■ **Exercise aim**
With both ends included, repeat exactly the lines of the entries below from the one containing "Answer: work of separation 1.7 J/m2" down to the one containing "A: The work of separation is 0.4 J/m2.", and no others.

Top of Records for the task

Estimated by a model fitted to DFT

Task: estimate the surrogate r²SCAN+rVV10 result for Aem2 Bi2TeO5(100) covered by P63/mcm Zr5Al3C(10-10) (remark: this method failed a lab check: work of separation).
Answer: work of separation 1.7 J/m2

Q: What does surrogate r²SCAN+rVV10 give for Cmcm DyCl3(010) covered by P4/mmm FeNi(101) (remark: this method failed a lab check: work of separation)?
A: The work of separation is 0.9 J/m2.

Q: What does surrogate r²SCAN+rVV10 give for Fe(110) in contact with rhenium diboride-type ReB2(11−20) (remark: this method has passed no lab check, and failed one on pairs that react)?
A: The work of separation is 4.8 J/m2.

Task: estimate the surrogate r²SCAN+rVV10 result for Fm-3m YN(100) covered by P-6m2 TaN(11-20) (remark: this method failed a lab check: work of separation).
Answer: work of separation 2.1 J/m2

Task: estimate the surrogate r²SCAN+rVV10 result for F-43m YPtSb(100) covered by P63/mmc Hf(10-10) (remark: this method failed a lab check: work of separation).
Answer: work of separation 2.6 J/m2

Q: What does surrogate r²SCAN+rVV10 give for I4/mcm CoSn2(110) on C2/m Al2O3(100) (remark: this method failed a lab check: work of separation)?
A: The work of separation is 0.4 J/m2.

Task: estimate the surrogate r²SCAN+rVV10 result for Fm-3m NaI(100) covered by Fm-3m Pd(100) (remark: this method failed a lab check: work of separation).
Answer: work of separation 0.9 J/m2

Q: What does surrogate r²SCAN+rVV10 give for P63/mmc Hf(10-10) covered by Pnma Ni3B(001)?
A: The work of separation is 6 J/m2.

Task: estimate the surrogate r²SCAN+rVV10 result for Pm-3m BaSnO3(100) on F-43m InP(110).
Answer: work of separation 1.1 J/m2

Q: What does surrogate r²SCAN+rVV10 give for Fmmm Cs2P3(001) covered by Fm-3m HfN(100) (remark: this method failed a lab check: work of separation)?
A: The work of separation is 0.3 J/m2.

Q: What does surrogate r²SCAN+rVV10 give for Pnma SrZrO3(010) covered by I4/mcm Ba3TiS5(001)?
A: The work of separation is 1 J/m2.

Q: What does surrogate r²SCAN+rVV10 give for P63/mcm Sc5Ge3(0001) on P4/mmm K2PdCl4(100) (remark: this method failed a lab check: work of separation)?
A: The work of separation is 1.6 J/m2.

Surrogate-model predictions

At the estimated HSE06 level, interstitial O beside substitutional Al on the Hf sublattice in HfO2 (Pca21) (remark: shallow levels aren't counted) shows a transition level for -1/-3 relative to the VBM of 2.59 eV.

Rough figures, taken from calculations and perturbed at random

| Compound | Case | Theory | Binding energy Eb (> 0 is attractive) for (Hf_Ga-Li_Ga)^2+ formed from Hf_Ga^+ + Li_Ga^+ [eV] |
|---|---|---|---|
| beta-gallium(III) oxide | complex formed by Hf substituting for Ga and Li substituting for Ga | approximate HSE06 hybrid DFT | -0.21 |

These calculated values have been blurred a little, so none is exact

diamond cubic Si in Fd-3m, interstitial C atom directly beside substitutional Ge on the Si site by approximate HSE06 → transition level above valence band (+1/0) 0.38 eV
Machine-learning estimates, not calculations

{"formula": "TbN(100) grown on LaOF(100)", "xc": "ML-predicted r2SCAN+rVV10", "work of separation W_sep [J m-2]": 0.98}
{"formula": "AlB2-type YSi2(10-11) grown on trigonal Si3N4(10-10)", "xc": "ML-predicted r2SCAN+rVV10", "remark": "this method failed a lab check: work of separation", "work of separation W_sep [J m-2]": 1.86}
Machine-learning estimates, not calculations

Calculations on rhombohedral MgCN2(01-12) with an orthorhombic CaAg(111) overlayer with estimated r²SCAN+rVV10 (remark: this method failed a lab check: work of separation) yield an ideal work of separation of 0.62 J/m^2.

With estimated r²SCAN+rVV10, we obtain for P6/mmm LaGa2(10-12) on Fm-3m VN(100) an ideal work of separation of 1.51 J/m^2.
Machine-learned estimates follow: all values approximate what the named method would give, and none is a calculation or measurement. Some random noise has been added.

For interstitial vanadium at the interface of Ge (111) with an overlayer of TiGe2 (remark: an idealized interface), we find the ML-predicted r2SCAN segregation energy (minimum dopant energy over interface sites minus its energy within the semiconductor) to be -3.1 eV.
At the ML-predicted r2SCAN level, the segregation energy (dopant energy at the best interface site minus that inside the semiconductor) for a single Bi atom replacing Si sitting between the Cr3Si (A15) film and the SiGe (100) surface (remark: an idealized interface) is -1.4 eV.
Method: ML-predicted r2SCAN; property: segregation energy (minimum dopant energy over interface sites minus its energy within the semiconductor); structure: the B0.9Hf0.1O1.55/Si (100) heterointerface hosting Ni at an interstitial site (remark: an idealized interface; a learned potential made the glass); value: 0.1 eV.
We report the ML-predicted r2SCAN bulk-to-interface segregation energy for Mg at a site normally held by Si at the boundary between Si (111) and a film of NiGe (remark: an idealized interface) as about -2.7 eV.
The ML-predicted r2SCAN result for the segregation energy (final minus initial energy as the dopant leaves the semiconductor interior for the best interface site) of one P atom in place of a host Si atom placed at the V3Ge-on-SiGe (110) interface (remark: an idealized interface) is -1.23 eV.
Using ML-predicted r2SCAN, we find that the segregation energy (final minus initial energy as the dopant leaves the semiconductor interior for the best interface site) for interstitial Pt at the interface between NbC and Si (100) (remark: an idealized interface) is -2.7 eV.
In the ML-predicted r2SCAN description of an interface between PdGe (MnP type) and Ge (100) containing an interstitial F atom (remark: an idealized interface), the interfacial segregation energy is -1.08 eV.
ML-predicted r2SCAN best-site segregation energy for the TaYO4/Si (100) interface with the In-on-Si substitution (remark: an idealized interface; a learned potential made the glass): 0.1 eV.
With the ML-predicted r2SCAN functional, the best-site segregation energy for a substitutional Mg atom sitting between the Er5Si3 film and the Si (111) surface (remark: an idealized interface) works out to -2.8 eV.

Machine-learning estimates, not calculations

sinoite (disilicon dinitride oxide), pair made of Ta on the Si site and P on the Si site by ML-predicted HSE06 -> binding energy for (P_Si–Ta_Si)⁴⁻ from P_Si³⁻ + Ta_Si⁻ (positive = bound) -0.01 eV
rutile SnO2 (P42/mnm), C on O's site next to a vacancy of Sn by ML-estimated HSE06 -> binding energy for neutral pair from neutral constituents (positive = bound) 7.64 eV
C-type yttrium sesquioxide, pair made of interstitial K and Al on the Y site by ML-HSE06 -> binding energy for neutral pair from neutral constituents (positive = bound) 0.97 eV
h-boron nitride (P6₃/mmc, hexagonal), pair made of a B vacancy and La on the B site by ML-estimated HSE06 -> binding energy for (La_B–V_B)⁰ from La_B⁰ + V_B⁰ (positive = bound) 4.34 eV
β-gallium sesquioxide (C2/m, monoclinic), pair made of C on the O site and Ag on the Ga site by ML-estimated HSE06 -> binding energy for neutral pair from neutral constituents (positive = bound) 3.53 eV
hexagonal lanthanum sesquioxide (P3̄m1, trigonal), pair made of Sn on the La site and Ba on the La site by ML-predicted HSE06 -> binding energy for neutral pair from neutral constituents (positive = bound) 3.97 eV
diamond cubic Si (Fd-3m), interstitial Na next to interstitial vanadium (V, which isn't a vacancy) by ML-predicted HSE06 -> binding energy for (Naᵢ–vanadiumᵢ)⁺ from Naᵢ⁺ + vanadiumᵢ⁰ (positive = bound) 0.34 eV
w-aluminium nitride, pair made of Mn on the Al site and C on the N site by ML-predicted HSE06 -> binding energy for (C_N–Mn_Al)⁵⁺ from C_N³⁺ + Mn_Al²⁺ (positive = bound) 0.26 eV
zinc-blende gallium monophosphide, pair made of antisite P on the Ga sublattice and Na on the Ga site by estimated HSE06 -> binding energy for p-type limit, E_F = E_v (positive = bound) 1.08 eV
sapphire (aluminum(III) oxide), pair made of interstitial Cu and Fe on the Al site by ML-HSE06 -> binding energy for (Fe_Al–Cuᵢ)⁻ from Fe_Al²⁻ + Cuᵢ⁺ (positive = bound) 2 eV
anatase TiO2 (I41/amd), Si on Ti's site next to Y on Ti's site by ML-estimated HSE06 -> binding energy for neutral pair from neutral constituents (positive = bound) 0.34 eV
monoclinic zirconium(IV) oxide, pair made of interstitial Cr and interstitial Co by ML-HSE06 -> binding energy for (Coᵢ–Crᵢ)⁴⁺ from Coᵢ²⁺ + Crᵢ²⁺ (positive = bound) -0.51 eV
diamond-cubic Ge (Fd-3m), Sn on Ge's site next to interstitial Co by surrogate HSE06 -> binding energy for neutral pair from neutral constituents (positive = bound) -0.02 eV
4H-carborundum (P6₃mc, hexagonal), pair made of Se on the C site and P on the Si site by surrogate HSE06 -> binding energy for p-type limit, E_F = E_v (positive = bound) -1.29 eV
CuAu-type InGaAs₂, pair made of Na on the In site and Mo on the In site, an ordered alloy by ML-HSE06 -> binding energy for (Mo_In–Na_In)⁻ from Mo_In⁺ + Na_In²⁻ (positive = bound) 0.58 eV
cubic gallium(III) antimonide, pair made of interstitial O and Na on the Ga site by ML-HSE06 -> binding energy for neutral pair from neutral constituents (positive = bound) 0.58 eV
Machine-learning estimates, not calculations

Within ML-predicted r2SCAN, migration of interstitial Fe in SiC (space group P63mc) (4H, charge +1) is found to have a kinetic barrier to long-range diffusion of 2.4 eV.

The Ca_Hf-Cd_Hf complex in monoclinic HfO2 (space group P21/c) was studied in estimated HSE06 (remark: shallow levels aren't counted), where its 0/-1 level relative to the VBM equals 0.93 eV.

Within ML-estimated HSE06, S on N's site next to Ta on Ga's site in wurtzite GaN (space group P63mc) is found to have a binding energy (attraction positive) for S_N(+1) + Ta_Ga(+2) → S_N–Ta_Ga(+3) of -1.27 eV.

Estimated by a model fitted to DFT

At the ML-predicted HSE06 level, the Co_i defect as a nearest neighbour of a single O atom replacing Zr in monoclinic ZrO2 shows a binding energy of the 0 complex of 2.1 eV.

According to estimated HSE06, interstitial Cu adjacent to an interstitial O atom in silicon has a binding energy of the complex formed via Cu_i(+1) + O_i(0) → Cu_i–O_i(+1) of 0.28 eV.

Machine-learning estimates, not calculations

Calculations on the hydrogen–boron complex (H_i–B_Hf) in monoclinic hafnium oxide (P21/c, monoclinic) with surrogate HSE06 (remark: shallow levels aren't counted) yield a (0/2-) defect level above the top of the valence band of 4.17 eV.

Calculated results with some random noise added

| formula | symmetry | case | theory | remark | result |
|---|---|---|---|---|---|
| 4H-SiC | P63mc | single N atom replacing C as a nearest neighbour of one S atom in place of a host C atom | approximate HSE06 | - | +3/+2 level relative to the VBM 2.74 eV |
| wurtzite GaN | P63mc | complex of substitutional iron on the gallium sublattice and the nitrogen vacancy | approximate HSE06 | - | +2/+1 charge-state transition energy above the VBM 0.72 eV |
| HfO2 | Pca21 | Al on Hf's site next to Ti on Hf's site | approximate HSE06 | - | transition level for -1/-2 relative to the VBM 3.39 eV |
| c-Si | - | Ga in place of one Si atom beside an Au atom occupying a Si site | approximate HSE06 | - | transition level above valence band (+1/0) 0.4 eV |
| β-Ga2O3 | - | 1NN complex of substitutional Ca on the Ga site with Ti at a site normally held by Ga | approximate HSE06 | at or just beyond a band edge in HSE06 | ε(0/-1) − E_V 4.2 eV |
| α-Al2O3 | - | F_O-Hf_Al pair | approximate HSE06 | - | -1/-2 level relative to the VBM 7.26 eV |
| wurtzite AlN | - | Hf on the Al site paired with Mg replacing an Al atom | approximate HSE06 | - | thermodynamic 0/-1 level above the valence band 5.65 eV |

Estimated by a model fitted to DFT

Formula & Symmetry & System & Theory & Remark & Result \\
\hline
SiC & - & vacancy-assisted Au on Si sites (with V_Si) in the +1 charge state, 4H & ML-estimated HSE06 & - & activation energy for migration 4.49 eV \\
baddeleyite (ZrO2) & - & Mg on Zr's site next to Se on O's site & ML-HSE06 & shallow levels aren't counted & 0/-2 level relative to the VBM 2.33 eV \\
zinc-blende ZnTe & - & Co_i in charge state +2 & ML-predicted r2SCAN & - & migration enthalpy 0.39 eV \\
GaN & P63mc & substitutional Ni on the Ga sublattice diffusing with a Ga vacancy with charge -3, wurtzite & ML-predicted r2SCAN & - & migration enthalpy 1.93 eV \\
zinc-blende SiGe & F-43m & Ag on the Ge sublattice immediately neighbouring Sb occupying one Si site, an ordered alloy & surrogate HSE06 & - & fixed-charge binding energy for Ag_Ge(0) + Sb_Si(+1) → Ag_Ge–Sb_Si(+1) 0.38 eV \\
polar orthorhombic HfO2 & - & N substituting for O adjacent to B occupying one Hf site & estimated HSE06 & - & pair binding energy at total charge 0 1.6 eV \\
β-Si3N4 & - & empty Si lattice site paired with the V_N defect at nearest-neighbour distance & surrogate HSE06 & - & binding energy (positive if they attract) (v_N(+1) + v_Si(0) + h⁺ → v_N–v_Si(+2)) 3.88 eV \\
HfZrO4 & Pc & Cr interstitial carrying total charge +2, ordered ferroelectric & surrogate r2SCAN & - & energy barrier for diffusion (excluding formation) 2.33 eV \\
α-quartz SiO2 & P3221 & interstitial F next to interstitial vanadium (V, which isn't a vacancy) & surrogate HSE06 hybrid DFT & shallow levels aren't counted & donor level (1+/0) above E$_{v}$ 4.48 eV \\
BeO & P63mc & Fe migration by the vacancy mechanism, wurtzite, on Be's site, paired with a vacancy of Be, charge -2 & estimated HSE06 & - & energy barrier for diffusion (excluding formation) 2.05 eV \\
LaAlO3 & R-3c & interstitial tantalum diffusion, rhombohedral, charge +1 & ML-r2SCAN & - & migration barrier 1.49 eV \\
rock-salt MgO & - & 1NN complex of a single Y atom replacing Mg with a single In atom replacing Mg & ML-HSE06 & - & binding energy when E_F lies at the valence band's top -0.47 eV \\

Rough figures, taken from calculations and perturbed at random

Calculations on a S substitutional on C next to a Mg substitutional on Si in 4H-SiC with approximate HSE06 hybrid DFT yield a trap level Et − Ev (+1/0) of 0.14 eV.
Surrogate-model predictions

| crystal | space group | case | functional | remark | result |
|---|---|---|---|---|---|
| wurtzite AlN | P63mc | W occupying one Al site paired with one Re atom in place of a host Al atom at nearest-neighbour distance | surrogate HSE06 | - | charge-neutral pair binding energy 0.94 eV |
| monoclinic ZrO2 | - | complex of substitutional Sr on the Zr sublattice and an extra, interstitial Zr atom | ML-HSE06 | - | binding energy (positive if they attract) (Sr_Zr(-2) + Zr_i(0) → Sr_Zr–Zr_i(-2)) 0.52 eV |
| monoclinic HfO2 | - | Cu at a site normally held by Hf paired with substitutional Ca on the Hf site at nearest-neighbour distance | estimated HSE06 | shallow levels aren't counted | transition level for -4/-5 relative to the VBM 3.75 eV |
| 4H-SiC | P63mc | substitutional platinum on the silicon sublattice beside magnesium in place of one silicon atom | ML-estimated HSE06 | shallow levels aren't counted | (-2/-3) level measured from the valence band maximum 2.32 eV |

Bottom of Records for the task

■ **Exercise response**
Answer: work of separation 1.7 J/m2

Q: What does surrogate r²SCAN+rVV10 give for Cmcm DyCl3(010) covered by P4/mmm FeNi(101) (remark: this method failed a lab check: work of separation)?
A: The work of separation is 0.9 J/m2.

Q: What does surrogate r²SCAN+rVV10 give for Fe(110) in contact with rhenium diboride-type ReB2(11−20) (remark: this method has passed no lab check, and failed one on pairs that react)?
A: The work of separation is 4.8 J/m2.

Task: estimate the surrogate r²SCAN+rVV10 result for Fm-3m YN(100) covered by P-6m2 TaN(11-20) (remark: this method failed a lab check: work of separation).
Answer: work of separation 2.1 J/m2

Task: estimate the surrogate r²SCAN+rVV10 result for F-43m YPtSb(100) covered by P63/mmc Hf(10-10) (remark: this method failed a lab check: work of separation).
Answer: work of separation 2.6 J/m2

Q: What does surrogate r²SCAN+rVV10 give for I4/mcm CoSn2(110) on C2/m Al2O3(100) (remark: this method failed a lab check: work of separation)?
A: The work of separation is 0.4 J/m2.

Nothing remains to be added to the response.